■ The problem:
All the data should be transcribed exactly, with every line kept.

■ Dataset:
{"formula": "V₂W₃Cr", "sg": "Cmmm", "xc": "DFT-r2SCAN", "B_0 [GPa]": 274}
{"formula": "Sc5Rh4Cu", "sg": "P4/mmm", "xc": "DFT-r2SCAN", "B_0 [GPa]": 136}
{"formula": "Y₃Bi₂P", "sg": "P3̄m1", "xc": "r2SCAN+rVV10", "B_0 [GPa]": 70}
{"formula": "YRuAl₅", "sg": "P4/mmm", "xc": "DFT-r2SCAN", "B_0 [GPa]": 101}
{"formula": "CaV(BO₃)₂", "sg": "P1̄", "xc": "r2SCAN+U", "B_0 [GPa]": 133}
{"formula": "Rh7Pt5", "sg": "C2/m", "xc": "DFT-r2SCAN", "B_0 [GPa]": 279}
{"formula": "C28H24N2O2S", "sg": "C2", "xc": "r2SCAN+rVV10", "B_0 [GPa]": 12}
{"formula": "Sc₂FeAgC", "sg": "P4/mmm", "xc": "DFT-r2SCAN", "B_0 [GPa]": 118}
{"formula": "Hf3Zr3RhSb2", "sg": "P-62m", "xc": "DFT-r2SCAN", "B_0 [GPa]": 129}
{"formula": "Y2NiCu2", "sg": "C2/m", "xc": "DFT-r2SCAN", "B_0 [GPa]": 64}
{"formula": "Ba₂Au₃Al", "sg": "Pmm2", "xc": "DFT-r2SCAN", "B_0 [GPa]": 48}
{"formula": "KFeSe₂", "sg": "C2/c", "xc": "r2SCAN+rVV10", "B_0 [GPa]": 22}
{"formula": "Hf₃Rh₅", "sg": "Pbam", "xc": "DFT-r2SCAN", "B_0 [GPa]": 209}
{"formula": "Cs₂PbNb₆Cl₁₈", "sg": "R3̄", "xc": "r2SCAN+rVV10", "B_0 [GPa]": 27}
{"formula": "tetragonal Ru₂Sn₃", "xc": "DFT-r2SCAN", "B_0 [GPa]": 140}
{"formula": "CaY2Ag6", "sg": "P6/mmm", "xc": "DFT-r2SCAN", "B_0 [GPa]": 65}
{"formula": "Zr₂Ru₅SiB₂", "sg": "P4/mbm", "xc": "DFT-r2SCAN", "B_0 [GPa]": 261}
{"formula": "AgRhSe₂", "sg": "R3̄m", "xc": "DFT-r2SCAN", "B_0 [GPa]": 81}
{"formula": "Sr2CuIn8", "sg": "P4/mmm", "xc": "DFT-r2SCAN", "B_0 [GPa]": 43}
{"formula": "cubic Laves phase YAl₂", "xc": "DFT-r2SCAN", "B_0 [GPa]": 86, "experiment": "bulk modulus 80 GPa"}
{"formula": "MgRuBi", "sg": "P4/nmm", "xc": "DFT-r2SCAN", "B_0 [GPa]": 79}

■ Solution for this problem:
{"formula": "V₂W₃Cr", "sg": "Cmmm", "xc": "DFT-r2SCAN", "B_0 [GPa]": 274}
{"formula": "Sc5Rh4Cu", "sg": "P4/mmm", "xc": "DFT-r2SCAN", "B_0 [GPa]": 136}
{"formula": "Y₃Bi₂P", "sg": "P3̄m1", "xc": "r2SCAN+rVV10", "B_0 [GPa]": 70}
{"formula": "YRuAl₅", "sg": "P4/mmm", "xc": "DFT-r2SCAN", "B_0 [GPa]": 101}
{"formula": "CaV(BO₃)₂", "sg": "P1̄", "xc": "r2SCAN+U", "B_0 [GPa]": 133}
{"formula": "Rh7Pt5", "sg": "C2/m", "xc": "DFT-r2SCAN", "B_0 [GPa]": 279}
{"formula": "C28H24N2O2S", "sg": "C2", "xc": "r2SCAN+rVV10", "B_0 [GPa]": 12}
{"formula": "Sc₂FeAgC", "sg": "P4/mmm", "xc": "DFT-r2SCAN", "B_0 [GPa]": 118}
{"formula": "Hf3Zr3RhSb2", "sg": "P-62m", "xc": "DFT-r2SCAN", "B_0 [GPa]": 129}
{"formula": "Y2NiCu2", "sg": "C2/m", "xc": "DFT-r2SCAN", "B_0 [GPa]": 64}
{"formula": "Ba₂Au₃Al", "sg": "Pmm2", "xc": "DFT-r2SCAN", "B_0 [GPa]": 48}
{"formula": "KFeSe₂", "sg": "C2/c", "xc": "r2SCAN+rVV10", "B_0 [GPa]": 22}
{"formula": "Hf₃Rh₅", "sg": "Pbam", "xc": "DFT-r2SCAN", "B_0 [GPa]": 209}
{"formula": "Cs₂PbNb₆Cl₁₈", "sg": "R3̄", "xc": "r2SCAN+rVV10", "B_0 [GPa]": 27}
{"formula": "tetragonal Ru₂Sn₃", "xc": "DFT-r2SCAN", "B_0 [GPa]": 140}
{"formula": "CaY2Ag6", "sg": "P6/mmm", "xc": "DFT-r2SCAN", "B_0 [GPa]": 65}
{"formula": "Zr₂Ru₅SiB₂", "sg": "P4/mbm", "xc": "DFT-r2SCAN", "B_0 [GPa]": 261}
{"formula": "AgRhSe₂", "sg": "R3̄m", "xc": "DFT-r2SCAN", "B_0 [GPa]": 81}
{"formula": "Sr2CuIn8", "sg": "P4/mmm", "xc": "DFT-r2SCAN", "B_0 [GPa]": 43}
{"formula": "cubic Laves phase YAl₂", "xc": "DFT-r2SCAN", "B_0 [GPa]": 86, "experiment": "bulk modulus 80 GPa"}
{"formula": "MgRuBi", "sg": "P4/nmm", "xc": "DFT-r2SCAN", "B_0 [GPa]": 79}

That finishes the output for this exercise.